## [Problem requirements]
Below is a listing. Quote from it, exactly, the lines from the one containing "[approximate HSE06] zinc-blende" down to the one containing "separation | 0.9 |", both ends included, and nothing else.
○ ○ ○ ○
Calculated results with some random noise added

[approximate HSE06] 4H-SiC, As atom occupying a Si lattice site neighboring a C interstitial: pairing energy for neutral defects (positive = bound) = 1.72 eV
[approximate HSE06] ZB InP, H in an interstitial position neighboring H in an interstitial position: pairing energy for neutral defects (positive = bound) = 1.91 eV
[approximate HSE06] alpha-Al2O3, C atom occupying an Al lattice site neighboring an O-site vacancy (remark: C_Al–v_O(+3) may not be converged; C_Al–v_O can rearrange into a lower defect): pairing energy for (C_Al–V_O)^3+ from C_Al^+ + V_O^2+ (positive = bound) = 0.52 eV
[approximate HSE06] m-HfO2, S atom occupying an O lattice site neighboring a Si atom occupying a Hf lattice site (remark: a level of S_O–Si_Hf may be missing): pairing energy for neutral defects (positive = bound) = 1.89 eV
[approximate HSE06] monoclinic ZrO2, Ca atom occupying a Zr lattice site neighboring a F atom occupying an O lattice site (remark: the host may rearrange around Ca_Zr–F_O(+1); the host may rearrange around Ca_Zr(0)): pairing energy for (Ca_Zr–F_O)^+ from Ca_Zr^0 + F_O^+ (positive = bound) = 0.86 eV
[approximate HSE06] wurtzite GaN, As atom occupying a N lattice site neighboring a B atom occupying a Ga lattice site: pairing energy for (As_N–B_Ga)^+ from As_N^+ + B_Ga^0 (positive = bound) = 1.04 eV
[approximate HSE06] ZnGaInO4 (P2/m), Ga-on-Zn antisite neighboring a Sn atom occupying a Ga lattice site, alloy in an ordered configuration: pairing energy for Fermi energy at the valence band edge (positive = bound) = -0.05 eV
[approximate HSE06] ZrSiO4 (I4_1/amd), F atom occupying an O lattice site neighboring a Zr-site vacancy (remark: v_Zr(-4) may not be converged): pairing energy for Fermi energy at mid-gap (positive = bound) = 1.89 eV
[approximate HSE06] rutile (TiO2), Al atom occupying a Ti lattice site neighboring H in an interstitial position (remark: sensitive to the host's soft mode): pairing energy for (Al_Ti–H_i)^+ from Al_Ti^0 + H_i^+ (positive = bound) = 0.17 eV
[approximate HSE06] w-AlN, Hf atom occupying an Al lattice site neighboring a Zn atom occupying an Al lattice site: pairing energy for (Hf_Al–Zn_Al)^+ from Hf_Al^+ + Zn_Al^0 (positive = bound) = -0.33 eV
[approximate HSE06] ZrHfO4 (Pc), C atom occupying an O lattice site neighboring an Y atom occupying a Zr lattice site, alloy in an ordered configuration: pairing energy for (C_O–Y_Zr)^3- from C_O^2- + Y_Zr^- (positive = bound) = -0.71 eV
[approximate HSE06] β-Ga2O3, C atom occupying an O lattice site neighboring a Mg atom occupying a Ga lattice site: pairing energy for (C_O–Mg_Ga)^2+ from C_O^3+ + Mg_Ga^- (positive = bound) = 1.06 eV
[approximate HSE06] α-quartz SiO2 (P3221), Ge on Si's site next to interstitial O: pairing energy for (Ge_Si–O_i)^- from Ge_Si^0 + O_i^- (positive = bound) = 0.06 eV
[approximate HSE06] rhombohedral AlLaO3, La-site vacancy neighboring an O-site vacancy: pairing energy for (V_La–V_O)^+ from V_La^- + V_O^2+ (positive = bound) = 0.92 eV
[approximate HSE06] zincite (ZnO), F atom occupying an O lattice site neighboring a Zn-site vacancy: pairing energy for Fermi energy at the valence band edge (positive = bound) = 0.92 eV
[approximate HSE06] zinc-blende GaAs (F-43m), Sn on Ga's site next to a vacancy of Ga (remark: Sn_Ga–v_Ga can rearrange into a lower defect; v_Ga can rearrange into a lower defect): pairing energy for neutral defects (positive = bound) = 1.46 eV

Surrogate-model predictions

| Crystal | Theory | Remark | Work of separation [J/m2] |
|---|---|---|---|
| Ca (111) (Fm-3m)/Sr3Ti2O7 (001) (I4/mmm) interface | ML-r2SCAN+rVV10 | this method failed a lab check: work of separation | 0.9 |
| Cu(111) on VC(001) (rock salt structure) | ML-r2SCAN+rVV10 | this method has passed no lab check, and failed one on pairs that react | 2.5 |
| NbN (10-10) (P-6m2)/IrGe (011) (Pnma) interface | ML-r2SCAN+rVV10 | - | 1.1 |
| Fe4N (100) (Pm-3m)/Ta2B (101) (I4/mcm) interface | ML-r2SCAN+rVV10 | - | 5 |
Machine-learning estimates, not calculations

| crystal | symmetry | system | method | binding energy of the complex ((Cl_O–Zn_Sn)^+ formed from Cl_O^+ + Zn_Sn^0, > 0 is attractive) [eV] |
|---|---|---|---|---|
| rutile SnO2 | P42/mnm | Cl on O's site next to Zn on Sn's site | surrogate HSE06 | 1.49 |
Rough figures, taken from calculations and perturbed at random

Formula; Symmetry; System; Method; Result
3C-SiC; F-43m; vacant C site paired with B substituting for C at nearest-neighbour distance; approximate HSE06; transition level above valence band (+1/0) 2.18 eV
HfO2; Pca21; La_Hf-N_O pair; approximate HSE06; energy of the +1/0 transition above the valence band top 1.91 eV
AlN; P63mc; Ni migration by the interstitial mechanism, wurtzite, charge +2, unpaired electrons: 2; approximate r2SCAN; migration barrier (within the (0 0 1) plane) 2.35 eV
silicon; -; nearest-neighbour pair of C occupying one Si site and one N atom in place of a host Si atom; approximate HSE06; ε(0/-1) above the valence band maximum 0.57 eV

Machine-learning estimates, not calculations

We ran ML-predicted r²SCAN+rVV10 on a RuSe2 (100) [Pa-3]/Xe (100) [Fm-3m] junction and found that its work of separation per unit area is 0.27 J m-2.
We ran ML-predicted r²SCAN+rVV10 on P6322 Ni3N(11-21) on F-43m CdS(110) (remark: this method failed a lab check: work of separation) and found that its work of separation per unit area is 1.6 J m-2.
When a PaIr3 (100) [Pm-3m]/Cr2AlC (0001) [P63/mmc] junction is calculated with ML-predicted r²SCAN+rVV10, the work of separation per unit area is 5.47 J m-2.
When a ZrRu (100) [Pm-3m]/LaS (100) [Fm-3m] junction is calculated with ML-predicted r²SCAN+rVV10, the work of separation per unit area is 2.6 J m-2.
When a NdPt2 (110) [Fd-3m]/Ge (100) [Fd-3m] junction is calculated with ML-predicted r²SCAN+rVV10 (remark: this method failed a lab check: work of separation), the work of separation per unit area is 2.67 J m-2.
When a NbAs2 (001) [C2/m]/Cu3Al (100) [Pmmn] junction is calculated with ML-predicted r²SCAN+rVV10, the work of separation per unit area is 2.79 J m-2.
We ran ML-predicted r²SCAN+rVV10 on a ThOTe (001) [P4/nmm]/Sr3P4 (100) [Fdd2] junction and found that its work of separation per unit area is 0.53 J m-2.
When a HfTe5 (010) [Cmcm]/LiPd (10-10) [P-6m2] junction is calculated with ML-predicted r²SCAN+rVV10, the work of separation per unit area is 1.38 J m-2.
We ran ML-predicted r²SCAN+rVV10 on a Cu2ZnGeTe4 (001) [I-4]/KCl (100) [Fm-3m] junction and found that its work of separation per unit area is 0.32 J m-2.
When a VB (010) [Cmcm]/MgGeP2 (101) [I-42d] junction is calculated with ML-predicted r²SCAN+rVV10 (remark: this method failed a lab check: work of separation), the work of separation per unit area is 2.93 J m-2.
When a Mo (111) [Im-3m]/TiRe (111) [Pm-3m] junction is calculated with ML-predicted r²SCAN+rVV10, the work of separation per unit area is 8.06 J m-2.
We ran ML-predicted r²SCAN+rVV10 on a Bi2Ir2O7 (110) [Fd-3m]/ScNbO4 (110) [P2/c] junction (remark: this method failed a lab check: work of separation) and found that its work of separation per unit area is 2.5 J m-2.
We ran ML-predicted r²SCAN+rVV10 on a Cu3Sn (001) [Pmmn]/MgGeAs2 (110) [I-42d] junction (remark: this method failed a lab check: work of separation) and found that its work of separation per unit area is 1.23 J m-2.
We ran ML-predicted r²SCAN+rVV10 on Fe(110) on LaB6(111) (calcium hexaboride structure) (remark: this method has passed no lab check, and failed one on pairs that react) and found that its interface separation energy is 2.97 J m-2.
We ran ML-predicted r²SCAN+rVV10 on a K (111) [Im-3m]/YI3 (0001) [R-3] junction (remark: this method failed a lab check: work of separation) and found that its work of separation per unit area is 0.3 J m-2.
When Al (001) on polar orthorhombic hafnia-type HfO2 (210) is calculated with ML-predicted r²SCAN+rVV10 (remark: this method failed a lab check: a work of adhesion's change between two substrates), the interface separation energy is 1.31 J m-2.
When a PdTe (10-10) [P63/mmc]/KErS2 (10-14) [R-3m] junction is calculated with ML-predicted r²SCAN+rVV10 (remark: this method failed a lab check: work of separation), the work of separation per unit area is 0.4 J m-2.
When an YSi2 (103) [I41/amd]/MnGa (001) [P4/mmm] junction is calculated with ML-predicted r²SCAN+rVV10, the work of separation per unit area is 3.3 J m-2.
When P63mc AlN(10-10) on R-3c MgCO3(10-14) is calculated with ML-predicted r²SCAN+rVV10, the work of separation per unit area is 1.16 J m-2.
When a LaMg (100) [Pm-3m]/NbIr3 (110) [Pm-3m] junction is calculated with ML-predicted r²SCAN+rVV10, the work of separation per unit area is 4.17 J m-2.
We ran ML-predicted r²SCAN+rVV10 on a GdNbO4 (110) [C2/c]/BeO2H2 (001) [P212121] junction and found that its work of separation per unit area is 1.05 J m-2.
When Pd(001) on Cu2O(111) (cuprite structure) is calculated with ML-predicted r²SCAN+rVV10 (remark: this method failed a lab check: a work of adhesion's change between two substrates), the interface separation energy is 2.25 J m-2.
When a Cr3C2 (001) [Pnma]/WC (10-11) [P-6m2] junction is calculated with ML-predicted r²SCAN+rVV10, the work of separation per unit area is 5.37 J m-2.
When a LaPd3 (110) [Pm-3m]/Pt6Si5 (001) [P21/m] junction is calculated with ML-predicted r²SCAN+rVV10, the work of separation per unit area is 3.42 J m-2.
Estimated by a model fitted to DFT

Crystal	Method	Remark	Result
SrMoO4(101) [I4_1/a] covered by BeO(10-10) [P6_3mc]	ML-predicted r2SCAN+rVV10	-	ideal work of separation (W_sep) 0.69 J/m2
CaZn2P2(0001) [P-3m1] covered by Mg3Sb2(10-11) [P-3m1]	ML-predicted r2SCAN+rVV10	-	ideal work of separation (W_sep) 0.65 J/m2
CaPtF6(01-12) [R-3] covered by BiNbO4(010) [Pnna]	ML-predicted r2SCAN+rVV10	-	ideal work of separation (W_sep) 0.28 J/m2
CaCO3(0001) [R-3c] covered by NiSi2(111) [Fm-3m]	ML-predicted r2SCAN+rVV10	this method failed a lab check: work of separation	ideal work of separation (W_sep) 0.63 J/m2
Os(0001) on MgO(001) (rock salt structure)	ML-predicted r2SCAN+rVV10	this method failed a lab check: a work of adhesion's change between two substrates	separation work 0.99 J/m2
P6/mmm LaZn5(0001) on I4/mcm TiSb2(112)	ML-predicted r2SCAN+rVV10	-	ideal work of separation (W_sep) 2.07 J/m2
P-3m1 Sb2Te(0001) on Cmc21 K2Se3(110)	ML-predicted r2SCAN+rVV10	this method failed a lab check: work of separation	ideal work of separation (W_sep) 0.26 J/m2
CsS(011) [Immm] covered by Ni3Sn4(100) [C2/m]	ML-predicted r2SCAN+rVV10	this method failed a lab check: work of separation	ideal work of separation (W_sep) 1.03 J/m2
MoP(10-11) [P-6m2] covered by Nb3Au(100) [Pm-3n]	ML-predicted r2SCAN+rVV10	-	ideal work of separation (W_sep) 3.81 J/m2
Pm-3m PdCu3(100) on Pnma Ni2Si(100)	ML-predicted r2SCAN+rVV10	-	ideal work of separation (W_sep) 3.74 J/m2
Pnnm CrB4(101) on I4/mmm Sr3Ti2O7(001)	ML-predicted r2SCAN+rVV10	this method failed a lab check: work of separation	ideal work of separation (W_sep) 0.96 J/m2
AlInAs2(112) [P-4m2] [zincblende (110)] covered by Cu3TaTe4(110) [P-43m]	ML-predicted r2SCAN+rVV10	-	ideal work of separation (W_sep) 0.7 J/m2
Cd(0001) on LaAlO3(11−20) (rhombohedral perovskite structure)	ML-predicted r2SCAN+rVV10	this method failed a lab check: a work of adhesion's change between two substrates	separation work 0.58 J/m2
Pt2Si3(0001) [P6_3/mmc] covered by Rh2P(111) [Fm-3m]	ML-predicted r2SCAN+rVV10	-	ideal work of separation (W_sep) 3.57 J/m2
I4/mcm Ta2B(101) on P-6m2 NbN(10-10)	ML-predicted r2SCAN+rVV10	-	ideal work of separation (W_sep) 3.97 J/m2
ErMg(100) [Pm-3m] covered by Pd3S(001) [Cmcm]	ML-predicted r2SCAN+rVV10	-	ideal work of separation (W_sep) 4.36 J/m2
○ ○ ○ ○
## [Written response]
[approximate HSE06] zinc-blende GaAs (F-43m), Sn on Ga's site next to a vacancy of Ga (remark: Sn_Ga–v_Ga can rearrange into a lower defect; v_Ga can rearrange into a lower defect): pairing energy for neutral defects (positive = bound) = 1.46 eV

Surrogate-model predictions

| Crystal | Theory | Remark | Work of separation [J/m2] |
|---|---|---|---|
| Ca (111) (Fm-3m)/Sr3Ti2O7 (001) (I4/mmm) interface | ML-r2SCAN+rVV10 | this method failed a lab check: work of separation | 0.9 |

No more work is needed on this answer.